How to complete this task -
Reproduce the top of the data verbatim, through and including the line that contains "DFT-LDA gives monoclinic GeN4SiSn".

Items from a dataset
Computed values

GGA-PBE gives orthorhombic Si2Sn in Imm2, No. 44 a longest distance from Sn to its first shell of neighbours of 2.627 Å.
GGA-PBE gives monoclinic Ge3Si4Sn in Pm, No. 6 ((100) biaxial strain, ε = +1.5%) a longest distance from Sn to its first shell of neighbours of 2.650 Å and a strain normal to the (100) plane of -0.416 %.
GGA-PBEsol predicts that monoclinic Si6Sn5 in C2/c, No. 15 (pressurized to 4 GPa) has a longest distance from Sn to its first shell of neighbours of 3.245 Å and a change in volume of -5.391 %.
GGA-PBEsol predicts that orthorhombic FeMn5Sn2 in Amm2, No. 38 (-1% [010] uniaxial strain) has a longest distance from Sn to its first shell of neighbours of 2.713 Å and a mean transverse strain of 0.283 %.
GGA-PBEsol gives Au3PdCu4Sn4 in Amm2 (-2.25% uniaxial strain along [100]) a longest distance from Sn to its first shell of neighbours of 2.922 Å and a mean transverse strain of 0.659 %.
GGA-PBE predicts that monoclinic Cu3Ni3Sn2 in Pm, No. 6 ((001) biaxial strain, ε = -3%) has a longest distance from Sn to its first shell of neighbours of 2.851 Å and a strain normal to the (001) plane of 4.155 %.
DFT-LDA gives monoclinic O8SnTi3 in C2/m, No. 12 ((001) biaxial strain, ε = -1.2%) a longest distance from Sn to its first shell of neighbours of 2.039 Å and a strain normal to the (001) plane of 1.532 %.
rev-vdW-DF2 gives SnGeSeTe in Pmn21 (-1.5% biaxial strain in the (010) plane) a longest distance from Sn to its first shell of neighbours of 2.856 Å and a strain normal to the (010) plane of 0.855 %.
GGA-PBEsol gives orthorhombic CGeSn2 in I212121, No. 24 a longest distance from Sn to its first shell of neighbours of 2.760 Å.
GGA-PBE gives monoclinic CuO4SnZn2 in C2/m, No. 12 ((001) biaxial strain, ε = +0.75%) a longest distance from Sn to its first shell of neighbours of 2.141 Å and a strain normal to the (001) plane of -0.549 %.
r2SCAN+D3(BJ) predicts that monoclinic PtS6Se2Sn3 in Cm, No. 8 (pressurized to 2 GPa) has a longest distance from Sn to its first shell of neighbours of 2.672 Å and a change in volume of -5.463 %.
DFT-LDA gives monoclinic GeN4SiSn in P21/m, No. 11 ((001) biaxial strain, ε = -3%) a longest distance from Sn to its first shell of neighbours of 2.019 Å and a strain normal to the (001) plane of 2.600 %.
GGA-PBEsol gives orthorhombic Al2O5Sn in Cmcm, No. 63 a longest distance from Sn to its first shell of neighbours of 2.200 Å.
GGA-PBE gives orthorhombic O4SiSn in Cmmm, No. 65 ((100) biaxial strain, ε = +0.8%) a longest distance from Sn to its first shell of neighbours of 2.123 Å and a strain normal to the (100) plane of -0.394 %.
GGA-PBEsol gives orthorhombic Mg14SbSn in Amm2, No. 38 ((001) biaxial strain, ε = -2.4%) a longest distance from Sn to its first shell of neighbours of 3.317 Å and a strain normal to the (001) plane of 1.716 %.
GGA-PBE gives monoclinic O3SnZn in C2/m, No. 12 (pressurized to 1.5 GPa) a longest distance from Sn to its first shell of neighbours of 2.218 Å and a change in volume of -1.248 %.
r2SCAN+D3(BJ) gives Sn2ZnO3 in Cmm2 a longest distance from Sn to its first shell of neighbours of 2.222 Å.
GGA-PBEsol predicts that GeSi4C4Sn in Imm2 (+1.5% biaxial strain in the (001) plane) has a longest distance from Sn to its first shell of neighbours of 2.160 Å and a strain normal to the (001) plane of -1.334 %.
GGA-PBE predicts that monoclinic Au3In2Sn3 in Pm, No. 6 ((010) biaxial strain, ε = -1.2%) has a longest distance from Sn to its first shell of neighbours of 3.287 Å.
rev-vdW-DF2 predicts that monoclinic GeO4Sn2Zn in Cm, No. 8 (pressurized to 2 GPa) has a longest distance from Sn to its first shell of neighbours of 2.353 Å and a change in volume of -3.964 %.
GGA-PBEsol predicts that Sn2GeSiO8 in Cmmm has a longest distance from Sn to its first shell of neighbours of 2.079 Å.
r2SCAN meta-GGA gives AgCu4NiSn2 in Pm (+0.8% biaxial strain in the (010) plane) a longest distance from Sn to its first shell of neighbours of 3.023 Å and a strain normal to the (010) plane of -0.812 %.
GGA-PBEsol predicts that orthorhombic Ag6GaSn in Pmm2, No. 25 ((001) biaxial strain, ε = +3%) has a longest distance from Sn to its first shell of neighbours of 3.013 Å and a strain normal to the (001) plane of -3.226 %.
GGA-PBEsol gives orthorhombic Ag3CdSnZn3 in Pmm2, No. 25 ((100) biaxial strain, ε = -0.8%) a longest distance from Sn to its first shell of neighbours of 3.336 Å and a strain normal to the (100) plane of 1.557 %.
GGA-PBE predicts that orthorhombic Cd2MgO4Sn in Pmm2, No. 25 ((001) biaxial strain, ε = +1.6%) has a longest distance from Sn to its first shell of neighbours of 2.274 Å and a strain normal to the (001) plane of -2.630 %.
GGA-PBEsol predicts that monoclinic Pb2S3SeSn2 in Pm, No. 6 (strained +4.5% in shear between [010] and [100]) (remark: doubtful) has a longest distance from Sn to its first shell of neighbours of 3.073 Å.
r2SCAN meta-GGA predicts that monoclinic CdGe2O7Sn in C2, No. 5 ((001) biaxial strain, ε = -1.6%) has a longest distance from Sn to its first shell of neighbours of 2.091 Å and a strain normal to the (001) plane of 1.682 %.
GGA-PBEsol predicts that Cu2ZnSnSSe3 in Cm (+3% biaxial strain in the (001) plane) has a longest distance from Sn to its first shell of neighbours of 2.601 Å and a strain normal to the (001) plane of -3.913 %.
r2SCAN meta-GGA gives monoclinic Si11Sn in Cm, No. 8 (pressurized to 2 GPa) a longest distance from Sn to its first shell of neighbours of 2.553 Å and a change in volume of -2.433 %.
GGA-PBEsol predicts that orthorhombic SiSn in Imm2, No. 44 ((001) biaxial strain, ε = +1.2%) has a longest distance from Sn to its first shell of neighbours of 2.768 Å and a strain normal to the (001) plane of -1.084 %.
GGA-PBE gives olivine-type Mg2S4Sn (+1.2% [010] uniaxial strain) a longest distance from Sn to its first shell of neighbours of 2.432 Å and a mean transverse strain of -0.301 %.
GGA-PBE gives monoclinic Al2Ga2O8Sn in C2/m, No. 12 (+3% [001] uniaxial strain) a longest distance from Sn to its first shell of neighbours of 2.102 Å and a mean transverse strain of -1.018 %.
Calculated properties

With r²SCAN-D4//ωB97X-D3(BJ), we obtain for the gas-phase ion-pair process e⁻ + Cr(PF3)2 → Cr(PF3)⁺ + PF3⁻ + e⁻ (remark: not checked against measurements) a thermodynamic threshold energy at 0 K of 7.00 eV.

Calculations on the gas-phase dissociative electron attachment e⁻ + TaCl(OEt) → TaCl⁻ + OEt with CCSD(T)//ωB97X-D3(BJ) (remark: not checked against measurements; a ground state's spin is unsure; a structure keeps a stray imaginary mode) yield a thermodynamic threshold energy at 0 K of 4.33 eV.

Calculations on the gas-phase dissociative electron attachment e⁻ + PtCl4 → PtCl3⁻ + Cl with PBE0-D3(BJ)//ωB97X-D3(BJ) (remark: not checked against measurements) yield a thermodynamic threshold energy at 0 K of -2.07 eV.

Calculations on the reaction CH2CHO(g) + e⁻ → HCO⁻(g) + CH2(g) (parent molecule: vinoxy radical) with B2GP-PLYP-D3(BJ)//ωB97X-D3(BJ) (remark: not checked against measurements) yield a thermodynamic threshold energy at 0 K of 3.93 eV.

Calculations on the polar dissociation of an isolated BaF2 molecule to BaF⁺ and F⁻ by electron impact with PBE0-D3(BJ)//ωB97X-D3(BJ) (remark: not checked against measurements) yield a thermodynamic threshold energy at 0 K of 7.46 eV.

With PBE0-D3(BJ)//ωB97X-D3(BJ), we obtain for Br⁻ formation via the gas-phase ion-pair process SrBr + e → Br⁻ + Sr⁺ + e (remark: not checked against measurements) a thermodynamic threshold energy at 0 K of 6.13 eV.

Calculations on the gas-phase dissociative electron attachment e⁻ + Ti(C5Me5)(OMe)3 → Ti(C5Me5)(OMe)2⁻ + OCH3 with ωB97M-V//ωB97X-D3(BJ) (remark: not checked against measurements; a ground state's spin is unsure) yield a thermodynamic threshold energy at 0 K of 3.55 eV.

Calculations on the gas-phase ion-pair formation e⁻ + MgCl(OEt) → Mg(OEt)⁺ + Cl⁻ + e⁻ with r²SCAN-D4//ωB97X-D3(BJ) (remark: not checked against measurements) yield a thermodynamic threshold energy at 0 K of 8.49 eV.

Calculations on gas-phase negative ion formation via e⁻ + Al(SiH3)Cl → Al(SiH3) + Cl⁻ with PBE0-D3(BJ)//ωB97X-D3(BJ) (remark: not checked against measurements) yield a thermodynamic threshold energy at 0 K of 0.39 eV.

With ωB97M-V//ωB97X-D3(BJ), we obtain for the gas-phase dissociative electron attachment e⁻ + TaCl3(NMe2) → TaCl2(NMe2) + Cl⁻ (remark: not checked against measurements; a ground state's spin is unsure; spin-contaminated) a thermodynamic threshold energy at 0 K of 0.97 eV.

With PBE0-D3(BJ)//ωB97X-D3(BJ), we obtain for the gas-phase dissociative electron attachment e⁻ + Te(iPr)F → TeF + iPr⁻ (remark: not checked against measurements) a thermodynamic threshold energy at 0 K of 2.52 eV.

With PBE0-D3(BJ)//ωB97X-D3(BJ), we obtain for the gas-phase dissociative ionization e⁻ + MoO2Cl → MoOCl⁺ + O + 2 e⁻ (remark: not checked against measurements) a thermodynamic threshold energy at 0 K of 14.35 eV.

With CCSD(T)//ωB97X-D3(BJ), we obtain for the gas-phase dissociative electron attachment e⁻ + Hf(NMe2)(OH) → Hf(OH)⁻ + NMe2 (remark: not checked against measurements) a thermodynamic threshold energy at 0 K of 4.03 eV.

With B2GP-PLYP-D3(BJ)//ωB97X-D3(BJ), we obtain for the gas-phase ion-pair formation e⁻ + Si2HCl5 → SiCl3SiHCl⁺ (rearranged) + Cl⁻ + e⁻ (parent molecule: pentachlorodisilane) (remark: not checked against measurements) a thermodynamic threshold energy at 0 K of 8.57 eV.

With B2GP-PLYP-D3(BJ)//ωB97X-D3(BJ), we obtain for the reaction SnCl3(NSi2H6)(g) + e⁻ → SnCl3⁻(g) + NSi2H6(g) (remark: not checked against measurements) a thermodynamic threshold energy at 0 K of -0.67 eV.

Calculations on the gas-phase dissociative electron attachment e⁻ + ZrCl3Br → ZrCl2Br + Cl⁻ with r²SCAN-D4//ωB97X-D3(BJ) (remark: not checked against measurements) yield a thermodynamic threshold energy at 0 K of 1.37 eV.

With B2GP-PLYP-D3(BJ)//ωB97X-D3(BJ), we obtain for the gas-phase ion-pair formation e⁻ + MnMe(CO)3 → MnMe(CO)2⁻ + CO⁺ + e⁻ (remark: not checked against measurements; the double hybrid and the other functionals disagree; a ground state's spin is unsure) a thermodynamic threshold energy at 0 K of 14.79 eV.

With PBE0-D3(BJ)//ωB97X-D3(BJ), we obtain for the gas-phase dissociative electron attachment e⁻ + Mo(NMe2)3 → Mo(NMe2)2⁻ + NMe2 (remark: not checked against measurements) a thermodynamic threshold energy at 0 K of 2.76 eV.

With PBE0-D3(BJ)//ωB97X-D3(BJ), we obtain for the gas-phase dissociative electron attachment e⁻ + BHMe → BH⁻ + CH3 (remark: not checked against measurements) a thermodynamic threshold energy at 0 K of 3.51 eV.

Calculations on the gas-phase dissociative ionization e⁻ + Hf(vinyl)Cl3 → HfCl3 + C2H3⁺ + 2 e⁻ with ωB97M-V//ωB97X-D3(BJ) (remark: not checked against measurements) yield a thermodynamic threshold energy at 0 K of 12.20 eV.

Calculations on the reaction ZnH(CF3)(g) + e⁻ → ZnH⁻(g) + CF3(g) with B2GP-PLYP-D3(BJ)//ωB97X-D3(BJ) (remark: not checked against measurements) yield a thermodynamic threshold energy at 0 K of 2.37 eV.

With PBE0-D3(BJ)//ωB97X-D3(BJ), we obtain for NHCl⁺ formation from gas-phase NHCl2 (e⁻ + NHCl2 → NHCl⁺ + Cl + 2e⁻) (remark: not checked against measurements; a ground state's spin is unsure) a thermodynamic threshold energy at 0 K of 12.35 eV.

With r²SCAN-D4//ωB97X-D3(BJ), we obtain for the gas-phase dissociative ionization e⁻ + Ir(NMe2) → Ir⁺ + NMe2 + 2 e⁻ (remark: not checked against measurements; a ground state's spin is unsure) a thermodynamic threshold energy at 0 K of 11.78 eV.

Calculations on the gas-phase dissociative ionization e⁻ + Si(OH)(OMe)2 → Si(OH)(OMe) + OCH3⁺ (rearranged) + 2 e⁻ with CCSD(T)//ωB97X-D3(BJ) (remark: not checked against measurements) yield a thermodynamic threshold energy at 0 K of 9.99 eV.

Written answer -
Computed values

GGA-PBE gives orthorhombic Si2Sn in Imm2, No. 44 a longest distance from Sn to its first shell of neighbours of 2.627 Å.
GGA-PBE gives monoclinic Ge3Si4Sn in Pm, No. 6 ((100) biaxial strain, ε = +1.5%) a longest distance from Sn to its first shell of neighbours of 2.650 Å and a strain normal to the (100) plane of -0.416 %.
GGA-PBEsol predicts that monoclinic Si6Sn5 in C2/c, No. 15 (pressurized to 4 GPa) has a longest distance from Sn to its first shell of neighbours of 3.245 Å and a change in volume of -5.391 %.
GGA-PBEsol predicts that orthorhombic FeMn5Sn2 in Amm2, No. 38 (-1% [010] uniaxial strain) has a longest distance from Sn to its first shell of neighbours of 2.713 Å and a mean transverse strain of 0.283 %.
GGA-PBEsol gives Au3PdCu4Sn4 in Amm2 (-2.25% uniaxial strain along [100]) a longest distance from Sn to its first shell of neighbours of 2.922 Å and a mean transverse strain of 0.659 %.
GGA-PBE predicts that monoclinic Cu3Ni3Sn2 in Pm, No. 6 ((001) biaxial strain, ε = -3%) has a longest distance from Sn to its first shell of neighbours of 2.851 Å and a strain normal to the (001) plane of 4.155 %.
DFT-LDA gives monoclinic O8SnTi3 in C2/m, No. 12 ((001) biaxial strain, ε = -1.2%) a longest distance from Sn to its first shell of neighbours of 2.039 Å and a strain normal to the (001) plane of 1.532 %.
rev-vdW-DF2 gives SnGeSeTe in Pmn21 (-1.5% biaxial strain in the (010) plane) a longest distance from Sn to its first shell of neighbours of 2.856 Å and a strain normal to the (010) plane of 0.855 %.
GGA-PBEsol gives orthorhombic CGeSn2 in I212121, No. 24 a longest distance from Sn to its first shell of neighbours of 2.760 Å.
GGA-PBE gives monoclinic CuO4SnZn2 in C2/m, No. 12 ((001) biaxial strain, ε = +0.75%) a longest distance from Sn to its first shell of neighbours of 2.141 Å and a strain normal to the (001) plane of -0.549 %.
r2SCAN+D3(BJ) predicts that monoclinic PtS6Se2Sn3 in Cm, No. 8 (pressurized to 2 GPa) has a longest distance from Sn to its first shell of neighbours of 2.672 Å and a change in volume of -5.463 %.
DFT-LDA gives monoclinic GeN4SiSn in P21/m, No. 11 ((001) biaxial strain, ε = -3%) a longest distance from Sn to its first shell of neighbours of 2.019 Å and a strain normal to the (001) plane of 2.600 %.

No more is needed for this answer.